INSTRUCTIONS TO FOLLOW
Word for word, give again the lines of the material below, from the one holding "Zr1.69Ni2Sn1.31 = 144, 250, 181" to the last, with nothing added.

DATA TO EXAMINE
┄┄┄┄┄┄┄┄┄┄┄┄┄┄┄┄┄┄┄┄

Estimates, from a fitted model

# ML-estimated bulk modulus [GPa]; ML-estimated highest Γ-point phonon frequency [cm⁻¹]; ML-estimated elastic modulus [GPa]
KBiTeICl3 = 15.0, 252, 18.9
LaMn0.42Ga0.58O3 = 161, 672, 172
Se0.1Mo0.9Br2O2 = 19.5, 948, 27.6
Rb4Si23 = 81, 496, 126
Sb1.9Cr0.1Te3 = 35.3, 172, 46.4
HoGa2Ni10 = 168, 305, 192
rhombohedral EuI3 (R-3) = 15.2, 146, 20.6
ZrZnO3 = 176, 687, 198
SrB2 = 99, 757, 176
rhombohedral Cs2MgC2O6 (R-3m) = 41.9, 1397, 49.5
BaLa2O10Zr3 = 144, 763, 202
Fe1.46Mn0.54SiO4 = 130, 973, 127
In0.72B5.28As = 135, 994, 292
Zr4GaCu = 105, 244, 105
Tl1.56Cd0.44Mn2O7 = 196, 704, 166
IrZrInC = 165, 587, 178
LaGa3(BO3)4 = 165, 1346, 161
Rb0.6Cs1.4In3 = 18.4, 168, 23.3
Na2MgCr2O12H8 = 34.6, 2359, 45.8
Mg(GaF4)2 = 52, 679, 100
LuCrSn = 77, 222, 107
Zr1.69Ni2Sn1.31 = 144, 250, 181
Li5Si3 = 39.4, 506, 73
orthorhombic EuTe3 (Cmcm) = 36.4, 176, 50.1
K3ScF6 = 35.7, 506, 44.8
Al0.7Be0.3 = 87, 416, 131
LiCaMg2F7 = 79, 588, 100
K3Ni2AsO6 = 55, 836, 61
SmAl3B = 96, 620, 149
RbZr2Br5 = 21.0, 262, 31.1
DyEr2O5 = 148, 637, 179
Sr0.95Mg0.05S = 56, 236, 85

┄┄┄┄┄┄┄┄┄┄┄┄┄┄┄┄┄┄┄┄

WORKED SOLUTION
Zr1.69Ni2Sn1.31 = 144, 250, 181
Li5Si3 = 39.4, 506, 73
orthorhombic EuTe3 (Cmcm) = 36.4, 176, 50.1
K3ScF6 = 35.7, 506, 44.8
Al0.7Be0.3 = 87, 416, 131
LiCaMg2F7 = 79, 588, 100
K3Ni2AsO6 = 55, 836, 61
SmAl3B = 96, 620, 149
RbZr2Br5 = 21.0, 262, 31.1
DyEr2O5 = 148, 637, 179
Sr0.95Mg0.05S = 56, 236, 85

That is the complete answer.